-- Problem --
For the records that follow, please set down exactly the lines between the one holding "(11−20), O next" and the one holding "(112), nearest to", inclusive, and only those.

-- Data to use --
{"compound": "C40 HfSn₂(112̄1) slab", "method": "r2SCAN", "remark": "on (11−21), next to Hf", "barrier to splitting adsorbed H2O in r2SCAN [eV]": 0.57, "transition-state energy for splitting H2O in r2SCAN [eV]": -0.481}
{"compound": "Cu₂Au(010) slab", "space_group": "Cmcm, no. 63", "method": "r2SCAN", "remark": "on (010), O next to Au and Cu, H to Au", "barrier to splitting adsorbed H2O in r2SCAN [eV]": 1.45, "barrier to splitting gaseous H2O in r2SCAN [eV]": 1.13, "transition-state energy for splitting H2O in r2SCAN [eV]": 1.133}
{"compound": "Ag₅Ga₂(010) slab", "space_group": "C2/c, no. 15", "method": "r2SCAN", "remark": "on (010), next to Ga", "barrier to splitting adsorbed H2O in r2SCAN [eV]": 1.11, "barrier to splitting gaseous H2O in r2SCAN [eV]": 0.79, "energy of H2O's fragments side by side in r2SCAN [eV]": 0.27, "transition-state energy for splitting H2O in r2SCAN [eV]": 0.791}
{"compound": "LaNi₂Si(131) slab", "space_group": "Cmcm, no. 63", "method": "r2SCAN", "remark": "on (131), O next to La, H to La and Ni", "barrier to splitting adsorbed H2O in r2SCAN [eV]": 0.19, "transition-state energy for splitting H2O in r2SCAN [eV]": -0.661}
{"compound": "La₃CoSn₇(001) slab", "space_group": "Amm2, no. 38", "method": "r2SCAN", "remark": "on the La side of (001), O next to La, H to La and Sn", "barrier to splitting adsorbed H2O in r2SCAN [eV]": 0.54, "transition-state energy for splitting H2O in r2SCAN [eV]": -0.137}
{"compound": "Ta4W2Mo3", "space_group": "P-3m1", "system": "(11-20) surface", "method": "r2SCAN", "remark": "on (11−20), O next to Ta, H to Mo and Ta", "barrier to splitting adsorbed H2O in r2SCAN [eV]": 0.27, "transition-state energy for splitting H2O in r2SCAN [eV]": -0.442}
{"compound": "Mo₂CoB₂(112) slab", "space_group": "Immm, no. 71", "method": "r2SCAN", "remark": "on (112), nearest to Co and Mo", "barrier to splitting adsorbed H2O in r2SCAN [eV]": 0.62, "transition-state energy for splitting H2O in r2SCAN [eV]": -0.208}
{"compound": "V₈Tc(21̄1̄3) slab", "space_group": "R3̄, no. 148", "method": "r2SCAN", "remark": "on (2−1−13), next to V", "barrier to splitting adsorbed H2O in r2SCAN [eV]": 0.15, "transition-state energy for splitting H2O in r2SCAN [eV]": -0.537, "energy of H2O's fragments side by side in r2SCAN [eV]": -3.34}
{"compound": "Pd₆B(001) slab", "space_group": "C2/c, no. 15", "method": "r2SCAN", "remark": "on (001), next to Pd", "barrier to splitting adsorbed H2O in r2SCAN [eV]": 1.23, "barrier to splitting gaseous H2O in r2SCAN [eV]": 0.83, "energy of H2O's fragments side by side in r2SCAN [eV]": 0.23, "transition-state energy for splitting H2O in r2SCAN [eV]": 0.832}
{"compound": "Li₃Zn₂Ga₉(013) slab", "space_group": "Immm, no. 71", "method": "r2SCAN", "remark": "on (013), O next to Li, H to Ga", "barrier to splitting adsorbed H2O in r2SCAN [eV]": 0.38, "transition-state energy for splitting H2O in r2SCAN [eV]": -0.355}
{"compound": "Ti₃Rh₅(041) slab", "space_group": "Pbam, no. 55", "method": "r2SCAN", "remark": "on (041), O next to Ti, H to Rh and Ti", "barrier to splitting adsorbed H2O in r2SCAN [eV]": 0.27, "transition-state energy for splitting H2O in r2SCAN [eV]": -0.739, "energy of H2O's fragments side by side in r2SCAN [eV]": -2.05}
{"compound": "Zr₅Ge₃(0001) slab", "space_group": "P6₃/mcm, no. 193", "method": "r2SCAN", "remark": "on the Zr side of (0001), O next to Zr, H to Ge and Zr", "barrier to splitting adsorbed H2O in r2SCAN [eV]": 0.19, "transition-state energy for splitting H2O in r2SCAN [eV]": -0.744}
{"compound": "Ta₄NbC₄(001) slab", "space_group": "I4/m, no. 87", "method": "r2SCAN", "remark": "on (001), nearest to Ta", "barrier to splitting adsorbed H2O in r2SCAN [eV]": 0.58, "transition-state energy for splitting H2O in r2SCAN [eV]": -0.119}
{"compound": "ZrMoN(001) slab", "space_group": "P4/nmm, no. 129", "method": "r2SCAN", "remark": "on (001), O next to Zr, H to N and Zr", "barrier to splitting adsorbed H2O in r2SCAN [eV]": 0.25, "transition-state energy for splitting H2O in r2SCAN [eV]": -0.41}
{"compound": "HfZrIr", "space_group": "Fmmm", "system": "(111) surface", "method": "r2SCAN", "remark": "on (111), O next to Zr, H to Ir and Zr", "barrier to splitting adsorbed H2O in r2SCAN [eV]": 0.17, "transition-state energy for splitting H2O in r2SCAN [eV]": -0.937}
{"compound": "La4YTe7", "space_group": "Cm", "system": "(001) surface", "method": "r2SCAN", "remark": "on the first side of (001), O next to La, H to La and Te", "barrier to splitting adsorbed H2O in r2SCAN [eV]": 0.90, "energy of H2O's fragments side by side in r2SCAN [eV]": -0.61, "transition-state energy for splitting H2O in r2SCAN [eV]": -0.139}
{"compound": "Hf₃GaC₂(0001) slab", "space_group": "P6₃/mmc, no. 194", "method": "r2SCAN", "remark": "on the Hf side of (0001), next to Hf", "barrier to splitting adsorbed H2O in r2SCAN [eV]": 0.17, "energy of H2O's fragments side by side in r2SCAN [eV]": -4.62, "transition-state energy for splitting H2O in r2SCAN [eV]": -0.649}
{"compound": "LiFe₆Ge₅(0001) slab", "space_group": "R3̄m, no. 166", "method": "r2SCAN", "remark": "on the Fe side of (0001), next to Fe", "barrier to splitting adsorbed H2O in r2SCAN [eV]": 0.66, "barrier to splitting gaseous H2O in r2SCAN [eV]": 0.23, "energy of H2O's fragments side by side in r2SCAN [eV]": -1.32, "transition-state energy for splitting H2O in r2SCAN [eV]": 0.23}
{"compound": "LiNiRuSi", "space_group": "F-43m", "system": "(110) surface", "method": "r2SCAN", "remark": "on (110), O next to Li, H to Ru", "barrier to splitting adsorbed H2O in r2SCAN [eV]": 0.29, "transition-state energy for splitting H2O in r2SCAN [eV]": -0.378}
{"compound": "CeIn2Bi", "space_group": "P4/mmm", "system": "(111) surface", "method": "r2SCAN", "remark": "on (111), O next to Ce, H to Ce and In", "barrier to splitting adsorbed H2O in r2SCAN [eV]": 0.81, "energy of H2O's fragments side by side in r2SCAN [eV]": -1.02, "transition-state energy for splitting H2O in r2SCAN [eV]": -0.057}
{"compound": "NiGeSb(100) slab", "space_group": "P2₁/c, no. 14", "method": "r2SCAN", "remark": "on (100), O next to Sb, H to Ni", "barrier to splitting adsorbed H2O in r2SCAN [eV]": 1.06, "barrier to splitting gaseous H2O in r2SCAN [eV]": 0.85, "energy of H2O's fragments side by side in r2SCAN [eV]": -0.01, "transition-state energy for splitting H2O in r2SCAN [eV]": 0.85}
{"compound": "CaIn₂Bi(111) slab", "space_group": "P4/mmm, no. 123", "method": "r2SCAN", "remark": "on (111), O next to Ca, H to Ca and In", "barrier to splitting adsorbed H2O in r2SCAN [eV]": 1.12, "barrier to splitting gaseous H2O in r2SCAN [eV]": 0.35, "transition-state energy for splitting H2O in r2SCAN [eV]": 0.355}
{"compound": "LaNi4Pt", "space_group": "F-43m", "system": "(110) surface", "method": "r2SCAN", "remark": "on (110), O next to La and Ni, H to La and Pt", "barrier to splitting adsorbed H2O in r2SCAN [eV]": 0.05, "transition-state energy for splitting H2O in r2SCAN [eV]": -0.752}
{"compound": "Ni₄Pb₃Sn(001) slab", "space_group": "Pmmn, no. 59", "method": "r2SCAN", "remark": "on (001), nearest to Ni", "barrier to splitting adsorbed H2O in r2SCAN [eV]": 0.85, "barrier to splitting gaseous H2O in r2SCAN [eV]": 0.62, "transition-state energy for splitting H2O in r2SCAN [eV]": 0.617}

-- Answer to this exercise --
{"compound": "Ta4W2Mo3", "space_group": "P-3m1", "system": "(11-20) surface", "method": "r2SCAN", "remark": "on (11−20), O next to Ta, H to Mo and Ta", "barrier to splitting adsorbed H2O in r2SCAN [eV]": 0.27, "transition-state energy for splitting H2O in r2SCAN [eV]": -0.442}
{"compound": "Mo₂CoB₂(112) slab", "space_group": "Immm, no. 71", "method": "r2SCAN", "remark": "on (112), nearest to Co and Mo", "barrier to splitting adsorbed H2O in r2SCAN [eV]": 0.62, "transition-state energy for splitting H2O in r2SCAN [eV]": -0.208}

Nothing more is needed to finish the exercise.